▶ **ACTIVITY**
The answer should be an exact copy of the lines from the line with "Task: estimate the ML-r2SCAN meta-GGA result for CuGa2SbN4" through the last line of the entries, and no other lines.

▶ **RECORDS PROVIDED**

Task: estimate the ML-r2SCAN meta-GGA result for CO$_{4}$Si$_{3}$ in Cmcm, no. 63.
Answer: r2SCAN high-frequency relative permittivity 2.85

Q: What does ML-r2SCAN meta-GGA give for orthorhombic Li$_{4}$S$_{4}$Sn?
A: The high-frequency relative permittivity is 4.18.

Q: What does ML-HSE06 hybrid DFT give for FeHC5O4 in C2/m?
A: The high-frequency relative permittivity is 3.59.

Q: What does ML-HSE06 hybrid DFT give for Na$_{3}$S$_{3}$Sb in P2$_{1}$3, no. 198?
A: The high-frequency relative permittivity is 4.48.

Task: estimate the ML-r2SCAN meta-GGA result for CuGa2SbN4 in Pmn21.
Answer: r2SCAN high-frequency relative permittivity 8.9

Q: What does ML-r2SCAN meta-GGA give for CaPo$_{4}$SrTh in P2/m, no. 10?
A: The r2SCAN high-frequency relative permittivity is 7.57.

Task: estimate the ML-r2SCAN and r2SCAN+rVV10 result for BaMgPo$_{2}$ in Pnma, no. 62.
Answer: high-frequency relative permittivity 7.32

Task: estimate the ML-r2SCAN meta-GGA result for B$_{6}$O$_{11}$Sr$_{2}$ in P4bm, no. 100.
Answer: r2SCAN high-frequency relative permittivity 2.75

Q: What does ML-HSE06 hybrid DFT give for Cs2AlGaBi2Sb in P-3m1?
A: The high-frequency relative permittivity is 9.9.

Task: estimate the ML-r2SCAN meta-GGA result for ordered Mg$_{0.8}$Cd$_{0.2}$S in Cmc2$_{1}$, no. 36.
Answer: r2SCAN high-frequency relative permittivity 4.06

▶ **SOLUTION**
Task: estimate the ML-r2SCAN meta-GGA result for CuGa2SbN4 in Pmn21.
Answer: r2SCAN high-frequency relative permittivity 8.9

Q: What does ML-r2SCAN meta-GGA give for CaPo$_{4}$SrTh in P2/m, no. 10?
A: The r2SCAN high-frequency relative permittivity is 7.57.

Task: estimate the ML-r2SCAN and r2SCAN+rVV10 result for BaMgPo$_{2}$ in Pnma, no. 62.
Answer: high-frequency relative permittivity 7.32

Task: estimate the ML-r2SCAN meta-GGA result for B$_{6}$O$_{11}$Sr$_{2}$ in P4bm, no. 100.
Answer: r2SCAN high-frequency relative permittivity 2.75

Q: What does ML-HSE06 hybrid DFT give for Cs2AlGaBi2Sb in P-3m1?
A: The high-frequency relative permittivity is 9.9.

Task: estimate the ML-r2SCAN meta-GGA result for ordered Mg$_{0.8}$Cd$_{0.2}$S in Cmc2$_{1}$, no. 36.
Answer: r2SCAN high-frequency relative permittivity 4.06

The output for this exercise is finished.